In the entries below, find the line containing "(101), lattice match 2?" and the line containing "(101)/orthorhombic SrSi6N8 (110).". Copy those two lines and everything between them exactly, and only that.

+-------+

{"compound": "Mg3 Pt4 Tl4 Y1", "space_group": "P-62m, #189", "method": "ML-HSE", "predicted band-gap energy [eV]": 0.00}
{"compound": "B15 Bi2 K7 O30 Sr1", "space_group": "R32, #155", "method": "ML-r²SCAN", "modulus of rigidity (G) [GPa]": 17.8}
{"compound": "γ′-Cu3Al (100) on cubic NaF (100), fit 2", "method": "ML-r2SCAN+rVV10 with HSE06 band edges", "remark": "this method failed a lab check", "n-type SBH [eV]": 3.44}
{"compound": "Si impurity in HCP Co at T = 450 K", "method": "ML-r²SCAN", "GB segregation free energy [eV]": -0.27}
{"compound": "interface between W (110) and rutile-type GeO2 (110)", "method": "ML-r2SCAN+rVV10", "remark": "this method failed a lab check", "ideal work of separation [J/m^2]": 2.04}
{"compound": "Hf6C2N5", "space_group": "C2/m", "system": "(011) surface", "method": "ML-r²SCAN", "surface energy [J/m^2]": 1.70}
{"compound": "Sr3B2S6", "space_group": "C2/c", "system": "S vacancy", "method": "ML-DD-RSH-CAM", "remark": "further charges may be stable", "(-/0) acceptor level above the valence band [eV]": 3.91}
{"compound": "Ca1 Ge3 Tb1", "space_group": "Pmmn, #59", "system": "terbium–germanium anti-site defect pair, charge: 0", "method": "ML-r²SCAN", "site-exchange energy for two neighboring atoms [eV]": 2.83}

compound  space group  theory  result
V5Al4Tc  P4/mmm  ML-DFT (r2SCAN)  least unscreened plasma energy over polarisations 1.84 eV
Al9FeGe2  P4/mmm, tetragonal  ML-DFT (r2SCAN)  daylight through a 10 nm film 8.9 %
formula  symmetry  theory  C66 [GPa]
AgZnYSe₃  #8  ML-r2SCAN+rVV10  17.9
SrInF5  Pbcm  ML-r2SCAN  29.4
LiMoP₂O₇  #4  ML-r2SCAN+U  46.9
TbLiS2  P21/c  ML-r2SCAN  38.2
ordered Sc₈InSbSe₀.₅S₃.₅  #10  ML-r2SCAN  56.7
ZrHf₂Sn  #139  ML-r2SCAN  90.2
YSiSe₃  #14  ML-r2SCAN  24.4
AlIn₃Ga₂Ni₁₈  #25  ML-r2SCAN  101.8
MnInGaTe₃S  #1  ML-r2SCAN+rVV10  19.7
ordered NiCuSn₀.₅Si₀.₅  #99  ML-r2SCAN  65.3
YScAc2N4  Imma  ML-r2SCAN  77.5
Ba₂CoN₂  #2  ML-r2SCAN  21.4
La₃Mg₂Sn₄  #12  ML-r2SCAN  45.3
CoAlV₄O₁₂  #1  ML-r2SCAN+U  39.0
AgAlTeCl₂  #123  ML-r2SCAN  16.1
K2CdGe  Cmcm  ML-r2SCAN  7.8
Sr₂FeSbS₅  #62  ML-r2SCAN+rVV10  22.9
Gd2WC2  P42/mnm  ML-r2SCAN  91.5
Rb₂PtS₂  #71  ML-r2SCAN+rVV10  26.1
SrBiInO₄  #63  ML-r2SCAN  9.4
AgAu₆Al  #38  ML-r2SCAN  19.7
AgDySe₂  #62  ML-r2SCAN  27.2
CoGaFeO4  Imm2  ML-r2SCAN+U  45.8
Ca2MnPd3As4  P-4m2  ML-r2SCAN  21.7
Ca₄Y₆Tl₉Rh₂  #123  ML-r2SCAN  32.2
TiMn₄Pd₁₅  #123  ML-r2SCAN  92.4
Sc4Cu3  I4/mmm  ML-r2SCAN  47.4
TiGa₄Ag  #140  ML-r2SCAN  45.4
Bi₂VO₄  #107  ML-r2SCAN+U  61.3
DyCuGe₃  #65  ML-r2SCAN  59.7
Zr₂Ti₄ZnAgSn₄  #123  ML-r2SCAN  78.5
KHf₃Co₄Sb₄P₃  #121  ML-r2SCAN  68.4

formula	functional	n-type Schottky barrier [eV]
film of Cu(001) on TiO2-terminated BaTiO$_{3}$(001)	ML-r²SCAN+rVV10 with HSE06 band edges	-0.03
film of V(110) on HfSiO$_{4}$(101)	ML-r²SCAN+rVV10 with HSE06 band edges	2.61
film of Os(0001) on 4H-structured SiC(10−10)	ML-r²SCAN+rVV10 with HSE06 band edges	1.83
film of Ir(001) on Li$_{2}$SiO$_{3}$(100)	ML-r²SCAN+rVV10 with HSE06 band edges	3.63
film of V(110) on KBr(001)	ML-r²SCAN+rVV10 with HSE06 band edges	1.10
film of TiN(001) on Al-terminated LiAlO$_{2}$(101)	ML-r²SCAN+rVV10 with HSE06 band edges	2.11
film of Al(001) on BaF$_{2}$(110)	ML-r²SCAN+rVV10 with HSE06 band edges	2.78
film of CuPd(110) on PbF$_{2}$(111)	ML-r²SCAN+rVV10 with HSE06 band edges	2.65
film of Pt(111) on CaTiO$_{3}$(001)	ML-r²SCAN+rVV10 with HSE06 band edges	0.84
Pt3Sn(111) on Hf-ended SrHfO3(101) (orthorhombic perovskite structure)	ML-r²SCAN+rVV10 with HSE06 band edges	3.24
film of Fe(110) on LaInO$_{3}$(001)	ML-r²SCAN+rVV10 with HSE06 band edges	1.04
film of Os(0001) on CdF$_{2}$(111)	ML-r²SCAN+rVV10 with HSE06 band edges	0.74
film of Au(001) on TiO2-terminated SrTiO$_{3}$(001)	ML-r²SCAN+rVV10 with HSE06 band edges	0.68
film of Pd(001) on ZrO2-terminated BaZrO$_{3}$(001)	ML-r²SCAN+rVV10 with HSE06 band edges	2.29
film of Tl(0001) on layered boron nitride-structured BN(0001)	ML-r²SCAN+rVV10 with HSE06 band edges	2.32
Ag(111) on PbWO4(101) (scheelite structure)	ML-r²SCAN+rVV10 with HSE06 band edges	1.95
film of Ba(110) on CaF$_{2}$(110)	ML-r²SCAN+rVV10 with HSE06 band edges	1.69
film of TiN(001) on LiCl(110)	ML-r²SCAN+rVV10 with HSE06 band edges	2.65
film of Os(0001) on CaMoO$_{4}$(001)	ML-r²SCAN+rVV10 with HSE06 band edges	0.90
film of Ni(001) on CdF$_{2}$(110)	ML-r²SCAN+rVV10 with HSE06 band edges	0.55
film of CuPd(110) on CaTiO$_{3}$(001)	ML-r²SCAN+rVV10 with HSE06 band edges	0.56
film of Pt$_{3}$Sn(111) on corundum-structured Al$_{2}$O$_{3}$(11−20)	ML-r²SCAN+rVV10 with HSE06 band edges	3.69
film of Ta(110) on GaN(10−10)	ML-r²SCAN+rVV10 with HSE06 band edges	0.99
film of CuPd(110) on CaF$_{2}$(111)	ML-r²SCAN+rVV10 with HSE06 band edges	4.21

Estimates, from a fitted model

For each compound: ML-estimated thermal conductivity κ [W m⁻¹ K⁻¹]; ML-estimated average volume per atom [Å³]; ML-estimated Debye temperature Θ_D [K]; ML-estimated melting point [kelvins]; ML-estimated compression modulus [GPa]
KCuSb (P4/nmm) is 8.3 29 216 917 29.3
Fe2O is 10.8 11.0 356 1463 129
Ge3NiP4 (I-42m) is 8.3 18.7 431 1015 92
GdGaBr is 1.96 26 203 1314 37.9
Al1.8Ga2.2Bi2O9 is 3.90 12.3 423 1558 113
Mg1.13Ag0.001Mo0.869O4 is 2.84 13.8 417 1335 75
TlPS2 is 1.13 25 155 693 18.5
KTbW2O8 is 2.85 13.3 317 1590 110
BiTe2 is 1.91 34 156 845 34.0
Cd0.6Mn0.4Te is 1.47 32 157 1172 36.8
CrSnTe3 is 1.20 29 181 1003 33.2
BeSiP2 is 65 16.5 657 1990 105
Dy3YO6 is 6.5 15.0 401 2601 149
K4CdSiAg2P4 is 1.03 26 227 1051 31.2
HfCdSb is 14.0 22 232 1519 86
CeSb12Cr4 is 1.67 23 251 1212 75
Eu0.2La0.8NbO4 is 2.46 13.5 383 1921 130
Ag4SnTe4 is 0.308 29 135 825 30.3
Nb9Fe5O30 is 3.24 11.5 520 1740 180
NdSbSe2O is 1.47 23 215 1328 61
CrAsS is 5.0 17.4 346 1245 60
H10AlC6Cl is 2.40 10.8 263 325 8.5
Fe4Co3CuO8 is 4.62 10.6 438 1586 159
Nb4GeTe4 is 1.21 25 228 1564 56
Gd1.6Y0.4S3 (I-43d) is 1.29 22 290 1877 82
Ti0.66Y0.34O1.926 is 2.93 11.6 587 2053 159
Se0.99Te0.01Zn (F-43m) is 11.5 23 276 1771 63
GeC is 536 11.9 741 2030 198
Er2C2O7 is 2.35 11.4 436 1517 124
AgFeSO is 3.62 17.4 238 1180 68
BaGa2Ge0.95Sn0.05S6 is 0.92 23 273 1265 42.1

Task: estimate the ML-r²SCAN+rVV10 with HSE06 band edges result for Pca21 ZrO2(100) on Pnma Ca2Si(001).
Answer: band offset VBM(ZrO2) − VBM(Ca2Si) -4.67 eV

Q: What does ML-r²SCAN+rVV10 with HSE06 band edges give for hexagonal AlN (11-20)/tetragonal CuGaS2 (101), lattice match 2?
A: The band offset VBM(AlN) − VBM(CuGaS2) is -1.53 eV.

Task: estimate the ML-r²SCAN+rVV10 with HSE06 band edges result for tetragonal CuInS2 (101)/orthorhombic SrSi6N8 (110).
Answer: band offset VBM(CuInS2) − VBM(SrSi6N8) 1.13 eV

Task: estimate the ML-r²SCAN+rVV10 with HSE06 band edges result for cubic MgS (100)/orthorhombic SrCaSi (100).
Answer: band offset VBM(MgS) − VBM(SrCaSi) -2.86 eV

Q: What does ML-r²SCAN+rVV10 with HSE06 band edges give for orthorhombic HfGeTe4 (010)/tetragonal Li2CN2 (213), lattice match 2?
A: The band offset VBM(HfGeTe4) − VBM(Li2CN2) is 1.12 eV.

Task: estimate the ML-r²SCAN+rVV10 with HSE06 band edges result for cubic RbF (100)/orthorhombic BaNb2O6 (001), lattice match 2.
Answer: band offset VBM(RbF) − VBM(BaNb2O6) -1.60 eV

Q: What does ML-r²SCAN+rVV10 with HSE06 band edges give for cubic ZnS (111)A/cubic BAs (111)A, lattice match 2?
A: The band offset VBM(ZnS) − VBM(BAs) is -1.90 eV.

Q: What does ML-r²SCAN+rVV10 with HSE06 band edges give for cubic CaF2 (111)/cubic RbAu (110)?
A: The band offset VBM(CaF2) − VBM(RbAu) is -6.14 eV.

Task: estimate the ML-r²SCAN+rVV10 with HSE06 band edges result for hexagonal ZnO (0001)A/TiO2 (110) (P42/mnm).
Answer: band offset VBM(ZnO) − VBM(TiO2) 0.31 eV

Task: estimate the ML-r²SCAN+rVV10 with HSE06 band edges result for F-43m BP(110) on Pca21 ZrO2(210).
Answer: band offset VBM(BP) − VBM(ZrO2) 3.33 eV

Task: estimate the ML-r²SCAN+rVV10 with HSE06 band edges result for α-Li2O (111)/hexagonal K3As (0001).
Answer: band offset VBM(Li2O) − VBM(K3As) -2.68 eV

Task: estimate the ML-r²SCAN+rVV10 with HSE06 band edges result for cubic antiperovskite Sr3BiN (110)/cubic Si (111).
Answer: band offset VBM(Sr3BiN) − VBM(Si) 0.44 eV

# A fitted model's guesses for known or invented materials (not calculations)

| Formula | Space group | Method | Result |
|---|---|---|---|
| monoclinic Ba4ClF2H10NaO18(011) surface | No. 14 | ML-r2SCAN | surface energy 0.31 J/m² |
| monoclinic FeLi2NaO7PZr | No. 4 | ML-r²SCAN+U | estimated electronic band gap 3.00 eV |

A fitted model's guesses for materials that may not exist (not simulated directly)

Compound, Symmetry, Functional, "ε″ (interband, 1.5 eV)"
Sr2YP6Rh9, C2/m, ML-r²SCAN, 23
Ni4Co3Nb2B4N, R3m, ML-r²SCAN, 30
Ba-La-Mn compound BaLa8Mn2, C2/m, ML-r²SCAN, 30
Ca2Y15Al4InIr9Pd3, Cmmm, ML-r²SCAN, 19
Ta-Pd-Zn compound TaPd2Zn2, C2/c, ML-r²SCAN, 29
Hf-Rh-In compound HfRh4In3, I4/mmm, ML-r²SCAN, 20
Fe-Cu-Sr compound FeCu2Sr7, Imm2, ML-r²SCAN, 14
Hf-Pt-Cd compound Hf2Pt9Cd, P4/mmm, ML-r²SCAN, 26
Y3Cr7B2 (yttrium chromium boride), P6_3/mmc, ML-r²SCAN, 26
Hf-Fe-Au-Al compound Hf3FeAu2Al3, P-62m, ML-r²SCAN, 26
Zr-Rh-Al compound ZrRh2Al3, P6/mmm, ML-r²SCAN, 19
Si9IrSn2, Pmma, ML-r²SCAN, 16
YRh6Si4, P-6m2, ML-r²SCAN, 26
YNiSi2, Cmcm, ML-r²SCAN, 16
ZrGeRhZn, I-42m, ML-r²SCAN, 23
Mg-Ni-Pt compound Mg8Ni2Pt, C2/m, ML-r²SCAN, 19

Output of a DFT surrogate for possibly hypothetical materials:

AlP/Mg₀.₃₁₂₅Zn₀.₆₈₇₅Se interface, strained to GaP (001) | ML-HSE06 + SOC (remark: this method failed a lab check) | conduction band offset of the second layer with respect to the first layer: 0.34 eV
SnGaAgSiP₄ in Aem2 | ML-r²SCAN | K0: 80 GPa
HfCl2·6H2O in C2/m | ML-HSE06 | predicted energy gap: 6.44 eV
CoSn₂/ZnO(101̄0) | ML-r²SCAN with HSE06 band edges (remark: this method failed a lab check) | n-type Schottky barrier height: -0.02 eV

+-------+

» Written solution
Q: What does ML-r²SCAN+rVV10 with HSE06 band edges give for hexagonal AlN (11-20)/tetragonal CuGaS2 (101), lattice match 2?
A: The band offset VBM(AlN) − VBM(CuGaS2) is -1.53 eV.

Task: estimate the ML-r²SCAN+rVV10 with HSE06 band edges result for tetragonal CuInS2 (101)/orthorhombic SrSi6N8 (110).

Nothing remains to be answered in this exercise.